### [The task]
All of the data below needs to be set down again, exactly as shown.

Dataset entries:
#####

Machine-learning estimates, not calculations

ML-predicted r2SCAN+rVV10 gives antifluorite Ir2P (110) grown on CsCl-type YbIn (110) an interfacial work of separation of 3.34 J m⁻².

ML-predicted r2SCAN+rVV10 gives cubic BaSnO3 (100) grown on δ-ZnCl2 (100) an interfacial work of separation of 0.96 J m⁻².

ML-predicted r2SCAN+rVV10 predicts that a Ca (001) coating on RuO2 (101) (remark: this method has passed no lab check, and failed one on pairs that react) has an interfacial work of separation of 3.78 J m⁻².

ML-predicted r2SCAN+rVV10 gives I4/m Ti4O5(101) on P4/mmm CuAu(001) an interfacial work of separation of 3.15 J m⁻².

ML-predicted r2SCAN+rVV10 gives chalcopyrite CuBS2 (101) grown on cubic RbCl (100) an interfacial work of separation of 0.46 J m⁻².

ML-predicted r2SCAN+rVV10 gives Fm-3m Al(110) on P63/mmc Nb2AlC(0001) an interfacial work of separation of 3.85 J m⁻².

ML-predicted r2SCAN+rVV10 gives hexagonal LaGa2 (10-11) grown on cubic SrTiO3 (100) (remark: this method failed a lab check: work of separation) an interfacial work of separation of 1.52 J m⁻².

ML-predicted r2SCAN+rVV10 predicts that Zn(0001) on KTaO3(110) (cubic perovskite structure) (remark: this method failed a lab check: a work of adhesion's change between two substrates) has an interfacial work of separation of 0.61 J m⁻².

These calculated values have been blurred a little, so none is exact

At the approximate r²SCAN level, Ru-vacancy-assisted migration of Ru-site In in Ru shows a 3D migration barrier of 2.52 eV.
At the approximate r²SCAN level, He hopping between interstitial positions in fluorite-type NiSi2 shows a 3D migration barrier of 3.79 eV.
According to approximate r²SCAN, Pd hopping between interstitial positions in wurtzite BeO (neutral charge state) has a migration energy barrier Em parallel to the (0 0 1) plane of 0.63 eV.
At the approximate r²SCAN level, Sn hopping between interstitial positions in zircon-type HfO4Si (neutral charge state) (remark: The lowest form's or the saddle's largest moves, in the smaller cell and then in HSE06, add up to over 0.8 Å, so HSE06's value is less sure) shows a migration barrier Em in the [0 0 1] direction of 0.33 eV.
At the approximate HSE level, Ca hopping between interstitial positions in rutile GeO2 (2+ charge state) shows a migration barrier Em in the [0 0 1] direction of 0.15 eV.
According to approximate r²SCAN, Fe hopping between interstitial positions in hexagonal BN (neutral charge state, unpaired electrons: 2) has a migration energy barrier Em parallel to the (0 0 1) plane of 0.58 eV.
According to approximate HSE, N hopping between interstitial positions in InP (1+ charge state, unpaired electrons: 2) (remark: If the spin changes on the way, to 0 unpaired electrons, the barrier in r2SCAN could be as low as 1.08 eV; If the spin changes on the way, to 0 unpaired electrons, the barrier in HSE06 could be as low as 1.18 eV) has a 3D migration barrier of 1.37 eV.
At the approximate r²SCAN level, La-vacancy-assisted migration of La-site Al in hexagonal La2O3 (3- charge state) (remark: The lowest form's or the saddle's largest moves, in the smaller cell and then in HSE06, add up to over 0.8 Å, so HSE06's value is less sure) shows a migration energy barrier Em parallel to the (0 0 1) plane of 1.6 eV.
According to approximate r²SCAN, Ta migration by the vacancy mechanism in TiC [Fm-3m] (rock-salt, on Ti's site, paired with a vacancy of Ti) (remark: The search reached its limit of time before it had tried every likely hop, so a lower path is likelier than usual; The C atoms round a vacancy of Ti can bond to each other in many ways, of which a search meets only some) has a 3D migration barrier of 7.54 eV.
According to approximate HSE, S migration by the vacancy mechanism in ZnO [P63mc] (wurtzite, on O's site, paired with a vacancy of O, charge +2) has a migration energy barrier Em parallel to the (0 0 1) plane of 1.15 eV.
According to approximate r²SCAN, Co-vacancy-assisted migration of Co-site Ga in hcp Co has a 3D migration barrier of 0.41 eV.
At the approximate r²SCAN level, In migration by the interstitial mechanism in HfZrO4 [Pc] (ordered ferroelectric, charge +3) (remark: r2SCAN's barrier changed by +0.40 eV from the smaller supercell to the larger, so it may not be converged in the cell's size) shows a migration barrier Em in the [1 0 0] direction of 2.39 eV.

#####

### [Answer to this exercise]
Machine-learning estimates, not calculations

ML-predicted r2SCAN+rVV10 gives antifluorite Ir2P (110) grown on CsCl-type YbIn (110) an interfacial work of separation of 3.34 J m⁻².

ML-predicted r2SCAN+rVV10 gives cubic BaSnO3 (100) grown on δ-ZnCl2 (100) an interfacial work of separation of 0.96 J m⁻².

ML-predicted r2SCAN+rVV10 predicts that a Ca (001) coating on RuO2 (101) (remark: this method has passed no lab check, and failed one on pairs that react) has an interfacial work of separation of 3.78 J m⁻².

ML-predicted r2SCAN+rVV10 gives I4/m Ti4O5(101) on P4/mmm CuAu(001) an interfacial work of separation of 3.15 J m⁻².

ML-predicted r2SCAN+rVV10 gives chalcopyrite CuBS2 (101) grown on cubic RbCl (100) an interfacial work of separation of 0.46 J m⁻².

ML-predicted r2SCAN+rVV10 gives Fm-3m Al(110) on P63/mmc Nb2AlC(0001) an interfacial work of separation of 3.85 J m⁻².

ML-predicted r2SCAN+rVV10 gives hexagonal LaGa2 (10-11) grown on cubic SrTiO3 (100) (remark: this method failed a lab check: work of separation) an interfacial work of separation of 1.52 J m⁻².

ML-predicted r2SCAN+rVV10 predicts that Zn(0001) on KTaO3(110) (cubic perovskite structure) (remark: this method failed a lab check: a work of adhesion's change between two substrates) has an interfacial work of separation of 0.61 J m⁻².

These calculated values have been blurred a little, so none is exact

At the approximate r²SCAN level, Ru-vacancy-assisted migration of Ru-site In in Ru shows a 3D migration barrier of 2.52 eV.
At the approximate r²SCAN level, He hopping between interstitial positions in fluorite-type NiSi2 shows a 3D migration barrier of 3.79 eV.
According to approximate r²SCAN, Pd hopping between interstitial positions in wurtzite BeO (neutral charge state) has a migration energy barrier Em parallel to the (0 0 1) plane of 0.63 eV.
At the approximate r²SCAN level, Sn hopping between interstitial positions in zircon-type HfO4Si (neutral charge state) (remark: The lowest form's or the saddle's largest moves, in the smaller cell and then in HSE06, add up to over 0.8 Å, so HSE06's value is less sure) shows a migration barrier Em in the [0 0 1] direction of 0.33 eV.
At the approximate HSE level, Ca hopping between interstitial positions in rutile GeO2 (2+ charge state) shows a migration barrier Em in the [0 0 1] direction of 0.15 eV.
According to approximate r²SCAN, Fe hopping between interstitial positions in hexagonal BN (neutral charge state, unpaired electrons: 2) has a migration energy barrier Em parallel to the (0 0 1) plane of 0.58 eV.
According to approximate HSE, N hopping between interstitial positions in InP (1+ charge state, unpaired electrons: 2) (remark: If the spin changes on the way, to 0 unpaired electrons, the barrier in r2SCAN could be as low as 1.08 eV; If the spin changes on the way, to 0 unpaired electrons, the barrier in HSE06 could be as low as 1.18 eV) has a 3D migration barrier of 1.37 eV.
At the approximate r²SCAN level, La-vacancy-assisted migration of La-site Al in hexagonal La2O3 (3- charge state) (remark: The lowest form's or the saddle's largest moves, in the smaller cell and then in HSE06, add up to over 0.8 Å, so HSE06's value is less sure) shows a migration energy barrier Em parallel to the (0 0 1) plane of 1.6 eV.
According to approximate r²SCAN, Ta migration by the vacancy mechanism in TiC [Fm-3m] (rock-salt, on Ti's site, paired with a vacancy of Ti) (remark: The search reached its limit of time before it had tried every likely hop, so a lower path is likelier than usual; The C atoms round a vacancy of Ti can bond to each other in many ways, of which a search meets only some) has a 3D migration barrier of 7.54 eV.
According to approximate HSE, S migration by the vacancy mechanism in ZnO [P63mc] (wurtzite, on O's site, paired with a vacancy of O, charge +2) has a migration energy barrier Em parallel to the (0 0 1) plane of 1.15 eV.
According to approximate r²SCAN, Co-vacancy-assisted migration of Co-site Ga in hcp Co has a 3D migration barrier of 0.41 eV.
At the approximate r²SCAN level, In migration by the interstitial mechanism in HfZrO4 [Pc] (ordered ferroelectric, charge +3) (remark: r2SCAN's barrier changed by +0.40 eV from the smaller supercell to the larger, so it may not be converged in the cell's size) shows a migration barrier Em in the [1 0 0] direction of 2.39 eV.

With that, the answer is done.